● WHAT THE TASK REQUIRES
Whenever a line in the data holds the string "SiGe", copy that line.

Records excerpted from a collection:
((
Task: estimate the ML-r²SCAN with HSE06 band edges result for the GaN(0001)–V3Pd interface (remark: this method failed a lab check).
Answer: electron barrier 0.39 eV

Q: What does ML-r²SCAN with HSE06 band edges give for the AlSb(001)–ScRu interface (remark: this method failed a lab check)?
A: The electron barrier is 0.85 eV.

Task: estimate the ML-r²SCAN with HSE06 band edges result for WB2 on GaAs(001) (remark: this method failed a lab check).
Answer: electron barrier 0.51 eV

Q: What does ML-r²SCAN with HSE06 band edges give for the N-terminated diamond(111)–Ti5Si3 interface (remark: this method failed a lab check)?
A: The electron barrier is 1.11 eV.

Task: estimate the ML-r²SCAN with HSE06 band edges result for the ZnO(10-10)–Bi interface (remark: this method failed a lab check).
Answer: electron barrier 0.13 eV

Task: estimate the ML-r²SCAN with HSE06 band edges result for the SiGe(110)–Y2Au interface (remark: this method failed a lab check).
Answer: electron barrier 0.55 eV

Task: estimate the ML-r²SCAN with HSE06 band edges result for ScGa on 4H-SiC(000-1) (remark: this method failed a lab check).
Answer: electron barrier 1.27 eV

Task: estimate the ML-r²SCAN with HSE06 band edges result for the β-Ga2O3(001)–TaRu interface (remark: this method failed a lab check).
Answer: electron barrier 0.12 eV

Task: estimate the ML-r²SCAN with HSE06 band edges result for the SiGe(110)–Nb5Si3 interface (remark: this method failed a lab check).
Answer: electron barrier 0.58 eV

Task: estimate the ML-r²SCAN with HSE06 band edges result for the Si(100)–ErGa2 interface (remark: this method failed a lab check; 4f levels left out).
Answer: electron barrier 0.18 eV

Task: estimate the ML-r²SCAN with HSE06 band edges result for the ZnTe(110)–LaCu2 interface (remark: this method failed a lab check).
Answer: electron barrier 0.72 eV

Q: What does ML-r²SCAN with HSE06 band edges give for Hf2Cu on 4H-SiC(000-1) (remark: this method failed a lab check)?
A: The electron barrier is 1.00 eV.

Estimates, from a fitted model

Columns: ML-estimated coefficient of thermal conductivity [W/(m K)]; ML-estimated Young modulus [gigapascals]; ML-estimated atomic volume [Å^3]
SnBr4O12 = 1.80 37.1 15.6
Hf$_{0.36}$Ti$_{0.64}$ = 18.1 118 19.4
AlNi2BO5 = 6.6 244 8.9
Te$_{4}$Tl$_{2}$Zn = 0.67 32.5 33
zircon-type O$_{4}$SiTi = 8.1 292 10.0
ZnSiP$_{1.17}$As$_{0.83}$ = 11.1 130 19.9
Nb$_{4}$Te$_{9}$Ti$_{4}$ = 2.52 101 22
BiCl$_{6}$NaRb$_{2}$ (Fm$\bar{3}$m) = 0.52 25.5 31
# ML estimates for possibly hypothetical materials (not simulated directly)

Within ML-DFT (r2SCAN), ordered Hg0.8Zn0.2S [Cmc2_1] is found to have a G of 17.5 GPa. the indium aluminum sulfide In5AlS9 [P6_3cm] was studied in ML-r2SCAN+rVV10 and HSE06, where its ε(0) equals 13.5.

Machine-learning estimates:

When tetragonal Sc₂YGa₅ (I4mm) is calculated with ML-r2SCAN, the imaginary dielectric function ε_2 (interband only) at 1.25 eV is 37.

| formula | space group | functional | average volume per atom [Å^3/atom] |
|---|---|---|---|
| In2Mo3O12 | Pbcn | ML-DFT-r2SCAN | 18 |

Output of a DFT surrogate for materials that may not exist (not calculations)

interface of Al0.4375Ga0.5625P0.6875Sb0.3125 with GaAs1−xSbx (x = 0.375), strained to GaAs (001) by ML-HSE06 with spin–orbit coupling (remark: this method failed a lab check) => electron barrier from the first layer into the second -0.1 eV
In0.5625Ga0.4375As0.0625Sb0.9375/In0.6875Al0.3125As on AlSb(001) by ML-HSE06 with spin–orbit coupling (remark: this method failed a lab check) => electron barrier from the first layer into the second -0.3 eV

formula	space group	method	surface energy per unit area [J/m2]
NaMgN (110) surface	Pnma	ML-r²SCAN	0.85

UH₈C₁₄Se₃O₃ (P1̄, no. 2) was studied in ML-r2SCAN+rVV10, where its shear elastic modulus equals 8.6 GPa.
Within ML-r²SCAN, Al₅Co₂Cu₅Pt₃ (P2₁/c, no. 14) is found to have a shear elastic modulus of 65 GPa.
Within ML-r²SCAN, Ra4Sn11PoO16 (P1) is found to have a shear elastic modulus of 15.4 GPa.
Rb3Y2Tl3Sb4S12 (C2/m) was studied in ML-r2SCAN+rVV10, where its shear elastic modulus equals 17.6 GPa.
Cr(BF₄)F₂ (R3m, no. 160) was studied in ML-r2SCAN+U, where its shear elastic modulus equals 26.2 GPa.
Within ML-r²SCAN, Mo₂WSi₂ (P4/mbm, no. 127) is found to have a shear elastic modulus of 117 GPa.
Within ML-r²SCAN, MgAl2Ge6O16 (P1) is found to have a shear elastic modulus of 31.8 GPa.
Sr₅InZn₂ (I4/mcm, no. 140) was studied in ML-r²SCAN, where its shear elastic modulus equals 11.5 GPa.
Within ML-r2SCAN+rVV10, platinous sulfide (P2₁/c, no. 14) is found to have a shear elastic modulus of 50 GPa.
Within ML-r²SCAN, MgPt₃Zn₂ (Cmmm, no. 65) is found to have a shear elastic modulus of 75 GPa.
PbAl2(SeO3)4 (P1) was studied in ML-r²SCAN, where its shear elastic modulus equals 36.1 GPa.
Within ML-r2SCAN+rVV10, GeMgAlOF₅ (Pca2₁, no. 29) is found to have a shear elastic modulus of 39.9 GPa.
TiB₃N (I4/mmm, no. 139) was studied in ML-r²SCAN, where its shear elastic modulus equals 196 GPa.
ScGeNbO₆ (Cm, no. 8) was studied in ML-r2SCAN+rVV10, where its shear elastic modulus equals 87 GPa.
Within ML-r²SCAN, Ag₂ZnSiTe₄ (I4̄, no. 82) is found to have a shear elastic modulus of 17.3 GPa.
Within ML-r²SCAN, TaTiNi2H6 (Amm2) is found to have a shear elastic modulus of 64 GPa.
Within ML-r²SCAN, AgRhSe₄ (P2/m, no. 10) is found to have a shear elastic modulus of 28.4 GPa.
Within ML-r²SCAN, Ta₂Ag₆I₃ClF₁₂ (P1, no. 1) is found to have a shear elastic modulus of 6.3 GPa.
Ca₂MnCrCo₂Si₄ (P4̄m2, no. 115) was studied in ML-r²SCAN, where its shear elastic modulus equals 67 GPa.
Sc6Ru5Au (Immm) was studied in ML-r²SCAN, where its shear elastic modulus equals 64 GPa.
Ca₆TiO₈ (Fm3̄m, no. 225) was studied in ML-r²SCAN, where its shear elastic modulus equals 77 GPa.
Within ML-r2SCAN+rVV10, ordered Ba₀.₅Ca₀.₅Sb₂ (Pm, no. 6) is found to have a shear elastic modulus of 20.4 GPa.
ordered Sr₀.₅Ca₀.₅Al₂As₂ (R32, no. 155) was studied in ML-r2SCAN+rVV10, where its shear elastic modulus equals 41.9 GPa.
Ba₃Zr₂Te₇ (I4/mmm, no. 139) was studied in ML-r2SCAN+rVV10, where its shear elastic modulus equals 20.0 GPa.
B16H16PdN2O4 (P-1) was studied in ML-r2SCAN+rVV10, where its shear elastic modulus equals 5.9 GPa.
LaCoNiSi₂ (I4̄m2, no. 119) was studied in ML-r²SCAN, where its shear elastic modulus equals 77 GPa.
Nb₃FeMo (C2/m, no. 12) was studied in ML-r²SCAN, where its shear elastic modulus equals 65 GPa.
Within ML-r2SCAN+U, CuMnSbO₆ (P3̄1c, no. 163) is found to have a shear elastic modulus of 81 GPa.
Within ML-r2SCAN+rVV10, Lu₂AgI₇ (P6₃/mmc, no. 194) is found to have a shear elastic modulus of 7.2 GPa.
Within ML-r²SCAN, Sr₃Ca₂Ir₂ (C2/m, no. 12) is found to have a shear elastic modulus of 15.8 GPa.
Within ML-r²SCAN, V3Ru5OsMn (Cmmm) is found to have a shear elastic modulus of 124 GPa.
Within ML-r2SCAN+rVV10, CaGa2SiAs4 (I-42m) is found to have a shear elastic modulus of 17.0 GPa.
))
● SOLUTION FOR THIS EXERCISE
Task: estimate the ML-r²SCAN with HSE06 band edges result for the SiGe(110)–Y2Au interface (remark: this method failed a lab check).
Task: estimate the ML-r²SCAN with HSE06 band edges result for the SiGe(110)–Nb5Si3 interface (remark: this method failed a lab check).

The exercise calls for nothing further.